Task item: Starting at the line that contains "When GaAl2C (P63/mmc)", return every line down to the end of the records below, exactly as written.

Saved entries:
Formula & Space group & System & Functional & Remark & Result \\
\hline
orthorhombic La$_2$Ti$_2$O$_7$ & #36 & -1.5% biaxial strain in the (001) plane & PBE & - & longest distance from La to its first shell of neighbours 2.800 Å; strain normal to the (001) plane 2.284 % \\
orthorhombic LaScS$_3$ & #62 & - & PBEsol & - & longest distance from La to its first shell of neighbours 3.300 Å \\
monoclinic La$_4$Y$_2$O$_9$ & #12 & +1% biaxial strain in the (001) plane & PBE & - & longest distance from La to its first shell of neighbours 2.727 Å; strain normal to the (001) plane -1.408 % \\
LaYTa2O8 & P2 & +1% uniaxial strain along [010] & PBE & - & longest distance from La to its first shell of neighbours 2.714 Å \\
orthorhombic LaSO & #64 & -1.5% biaxial strain in the (001) plane & r2SCAN & - & longest distance from La to its first shell of neighbours 2.419 Å; strain normal to the (001) plane 1.107 % \\
LaP5 & P21/m & +1.5% biaxial strain in the (001) plane & PBEsol & doubtful: this method may have relaxed the cell to another structure than the given one & longest distance from La to its first shell of neighbours 3.329 Å; strain normal to the (001) plane -0.650 % \\
orthorhombic LaYTe$_6$ & #38 & +2.4% biaxial strain in the (001) plane & PBE+D3(BJ) & - & longest distance from La to its first shell of neighbours 3.372 Å; strain normal to the (001) plane -1.588 % \\
Ta$_{2}$ScLaO$_{8}$ & Cm, #8 & +1% (001) biaxial strain & PBEsol & - & longest distance from La to its first shell of neighbours 2.668 Å; strain normal to the (001) plane -0.569 % \\
FeB-type LaSi & - & at 1 GPa & PBEsol & - & longest distance from La to its first shell of neighbours 3.247 Å; change in volume -1.327 % \\
LaScBr4Cl2 & Pm & -0.75% uniaxial strain along [001] & r2SCAN & doubtful: the cell may not be fully relaxed & longest distance from La to its first shell of neighbours 3.497 Å; mean transverse strain -0.844 % \\
MgLa2TiO6 & P21/c & +1.6% uniaxial strain along [100] & PBEsol & - & longest distance from La to its first shell of neighbours 2.795 Å; mean transverse strain -0.513 % \\
orthorhombic CeLaZn$_4$ & #44 & +0.75% biaxial strain in the (001) plane & PBEsol & - & longest distance from La to its first shell of neighbours 3.768 Å; strain normal to the (001) plane -1.128 % \\
KLaTi2O6 & Amm2 & +0.5% biaxial strain in the (001) plane & PBEsol & - & longest distance from La to its first shell of neighbours 2.773 Å; strain normal to the (001) plane -0.337 % \\
monoclinic SrLa$_2$SnO$_6$ & #14 & at 3 GPa & PBEsol & - & longest distance from La to its first shell of neighbours 2.575 Å; change in volume -3.038 % \\
orthorhombic perovskite LaMnO$_3$ & - & - & r2SCAN & - & longest distance from La to its first shell of neighbours 2.800 Å \\
orthorhombic La$_2$Se$_2$HI & #25 & +1% biaxial strain in the (100) plane & PBEsol & - & longest distance from La to its first shell of neighbours 2.398 Å; strain normal to the (100) plane -0.364 % \\
orthorhombic La$_2$Co$_3$ & #64 & +1% biaxial strain in the (001) plane & PBEsol & - & longest distance from La to its first shell of neighbours 3.635 Å; strain normal to the (001) plane -1.802 % \\
orthorhombic LaMnSi$_2$ & #63 & -3% biaxial strain in the (100) plane & PBEsol & - & longest distance from La to its first shell of neighbours 3.319 Å; strain normal to the (100) plane 2.712 % \\
orthorhombic Ba$_2$LaCu$_3$O$_7$ & - & -2% biaxial strain in the (001) plane & r2SCAN & - & longest distance from La to its first shell of neighbours 2.496 Å; strain normal to the (001) plane 1.697 % \\
orthorhombic La$_2$LuAl$_3$O$_9$ & #65 & - & PBE & - & longest distance from La to its first shell of neighbours 2.788 Å \\
La2PdNiGa4 & Amm2 & -1% uniaxial strain along [010] & PBEsol & - & longest distance from La to its first shell of neighbours 3.422 Å; mean transverse strain 0.270 % \\
LaBi2 & Cmce & +2% biaxial strain in the (010) plane & PBEsol & - & longest distance from La to its first shell of neighbours 3.560 Å; strain normal to the (010) plane -0.882 % \\
Ba2LaNbO6 & C2/m & -0.75% biaxial strain in the (010) plane & r2SCAN & - & longest distance from La to its first shell of neighbours 2.382 Å; strain normal to the (010) plane 0.667 % \\
La2TiO5 & Pnma & -3% uniaxial strain along [100] & PBE & - & longest distance from La to its first shell of neighbours 2.583 Å; mean transverse strain 0.997 % \\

When Sc6Ru5Sn (Immm) is calculated with r2SCAN+D3(BJ), the volume per atom is 16.9 Å^3/atom.

We ran HSE06 on Hf1 Mg1 Sc2 (P4/mmm) and found that its near-Fermi-level density of states (DOS, window half-width ≈ 0.4 eV) is 0.719 states/eV per atom.

We ran PBEsol on the (010) facet of La1 Pd1 Si1 Zn2 (Imm2) (t_film = 8.6 Å) (remark: doubtful) and found that its near-Fermi-level density of states (DOS, window half-width ≈ 0.2 eV) is 0.523 states/eV per atom.

We ran r2SCAN+D3(BJ) on Se substituting for I (site 1 of 2) in NbBr2I2 (Immm) (1 in 16) and found that its theoretical widest DOS gap near the Fermi level EF is 0.759 eV and its theoretical energy of the lowest unoccupied state relative to the highest occupied state is 0.759 eV.

When a neutral Ga-on-In antisite (site 2 of 6) in In6GaP6Sb (Cm) (42-atom cell) is calculated with r²SCAN, the average outward relaxation of the first-neighbor shell around the defect is -0.142 Å and the largest displacement of a host atom is 0.148 Å.

When Ta5TiFe2 (P-4m2) is calculated with HSE06, the theoretical energy band gap is 0.00 eV.

We ran MACE-MPA-0 (machine-learned potential) on the (100) surface of CaIr2In7 (I4/mmm) (4.6 Å film) and found that its γ_surf is 0.70 J/m².

When the point defect Va_Rh^0 (site 2 of 2) in Ba2 Rh1 (P-3m1) (36-site supercell) is calculated with HSE06, the near-Fermi-level density of states (DOS, window half-width ≈ 0.4 eV) is 0.575 states/eV per atom.

We ran HSE06 on the (001) facet of Al5 Ga2 N7 (C2/m) (t_film = 12.8 Å) and found that its ionization potential is 5.67 eV.

We ran r2SCAN+rVV10 on the (0001) surface of IrAl3 (P63/mmc) (7.7 Å film) and found that its theoretical energy band gap is 0.00 eV.

When the (010) surface of Cu2GeTe3 (Imm2) (18.8 Å film) is calculated with HSE06, the workfunction is 4.80 eV.

When Cu3 Ir2 Ru3 (P-3m1) is calculated with vdW-DF-cx (remark: doubtful: it includes the strain energy of another functional's geometry), the heat of formation is 0.12 eV atom⁻¹.

We ran PET-MAD-S 1.6 (machine-learned potential) on Y3CuAg2Al3 (P-62m) and found that its volume per atom is 20.7 Å^3/atom.

We ran PET-OMat-S (machine-learned potential) on the (100) surface of AuGa (Pnma) (12.1 Å film) and found that its γ_surf is 0.66 J/m².

When a neutral Si vacancy (site 1 of 2) in SiO2 (Pmma) (36-atom cell) is calculated with v2-sregTM, the total spin magnetic moment of the cell is 3.998 Bohr magnetons and the highest spin moment of any atom is 0.769 Bohr magnetons.

When a thin (010)-oriented layer of Au4 Pd1 Sc1 (thickness: approx. 9 Å, indexing: ordered cell, substitution: Zn for outermost Au) is calculated with HSE06, the near-Fermi-level density of states (DOS, window half-width ≈ 0.2 eV) is 0.394 states/eV per atom.

We ran PBEsol+U+D3(BJ) on C1 Na1 Np1 O5 (Pmn2_1) and found that its theoretical energy of the lowest unoccupied state relative to the highest occupied state is 3.790 eV.

We ran PBEsol on V3Cr2Ru (P4/mmm) and found that its frequency of the lowest Γ-point optical mode (negative values denote imaginary frequencies) is 98.16 cm-1.

When Ir1 Ta4 W3 (Pmmm) is calculated with PBEsol, the near-Fermi-level density of states (DOS, window half-width ≈ 0.4 eV) is 0.524 states/eV per atom, the arithmetic mean of the Voigt and Reuss shear moduli is 110.9 GPa, the isotropic Young's modulus in the Voigt–Reuss–Hill (VRH) scheme is 292.9 GPa and the ν_VRH is 0.321.

We ran PBEsol on the point defect Va_Ga^0 in Co1 Fe1 Ga1 V1 (F-43m) (relative to the pure elements, supercell of 32 atoms) and found that its defect formation enthalpy ΔHf is 2.67 eV.

When Ba1 Si2 (P4_332) is calculated with PET-OMAD-S (machine-learned potential), the heat of formation is -0.40 eV atom⁻¹. As measured, Ba1 Si2 (Pnma) has a formation enthalpy of -36.6 kcal/mol (298 K).

When the (11-20) facet of Al1 N2 W1 (P3m1) (t_film = 7.5 Å) is calculated with optB86b-vdW, the near-Fermi-level density of states (DOS, window half-width ≈ 0.2 eV) is 0.206 states/eV per atom.

When Ag6 Au5 Sn1 (Immm) is calculated with PBEsol, the heat of formation is -0.07 eV atom⁻¹.

We ran LDA on the point defect As_Se in ordered CaSe0.5Te0.5 (P4/mmm) (x_As = 25%) (remark: doubtful) and found that its total spin magnetic moment of the cell is 0.000 Bohr magnetons.

When the (111) facet of B1 Pd6 Zn2 (Fm-3m) (t_film = 13.7 Å) is calculated with PBEsol (remark: doubtful), the workfunction is 4.92 eV.

We ran LDA on orthorhombic Ba2SiO4 (Pnma) (remark: doubtful: it includes the strain energy of another functional's geometry) and found that its heat of formation is -3.28 eV atom⁻¹. Experiment gives Ba2SiO4 (Pnma) a formation enthalpy of -549.03 kcal/mol (298 K).

When As1 Nb1 O4 (P-1) is calculated with SevenNet-0+D3(BJ) (machine-learned potential), the volume per atom is 13.6 Å^3/atom.

When Al5 As5 In2 Sb2 (Cm) is calculated with LDA, the theoretical widest DOS gap near the Fermi level EF is 0.304 eV and the theoretical energy of the lowest unoccupied state relative to the highest occupied state is 0.304 eV.

When GaAl2C (P63/mmc) is calculated with HSE06, the near-Fermi-level density of states (DOS, window half-width ≈ 0.4 eV) is 0.156 states/eV per atom.

We ran HSE06 on the point defect Va_Sn^0 in Pd1 Sn1 Y1 (P31m) (relative to the pure elements, supercell of 27 atoms) (remark: doubtful: it includes the strain energy of another functional's geometry) and found that its defect formation enthalpy ΔHf is 2.62 eV.

When a thin (100)-oriented layer of Al2 O1 Y4 (thickness: approx. 11 Å, indexing: ordered cell, substitution: Sc for outermost Y) is calculated with PBEsol, the near-Fermi-level density of states (DOS, window half-width ≈ 0.2 eV) is 0.852 states/eV per atom.

When the (101) facet of Cu1 Mg4 Pt5 (P4/mmm) (t_film = 11.6 Å) is calculated with r2SCAN+SOC (remark: doubtful: it includes the strain energy of another functional's geometry), the γ_surf is 1.92 J/m².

Answer box:
When GaAl2C (P63/mmc) is calculated with HSE06, the near-Fermi-level density of states (DOS, window half-width ≈ 0.4 eV) is 0.156 states/eV per atom.

We ran HSE06 on the point defect Va_Sn^0 in Pd1 Sn1 Y1 (P31m) (relative to the pure elements, supercell of 27 atoms) (remark: doubtful: it includes the strain energy of another functional's geometry) and found that its defect formation enthalpy ΔHf is 2.62 eV.

When a thin (100)-oriented layer of Al2 O1 Y4 (thickness: approx. 11 Å, indexing: ordered cell, substitution: Sc for outermost Y) is calculated with PBEsol, the near-Fermi-level density of states (DOS, window half-width ≈ 0.2 eV) is 0.852 states/eV per atom.

When the (101) facet of Cu1 Mg4 Pt5 (P4/mmm) (t_film = 11.6 Å) is calculated with r2SCAN+SOC (remark: doubtful: it includes the strain energy of another functional's geometry), the γ_surf is 1.92 J/m².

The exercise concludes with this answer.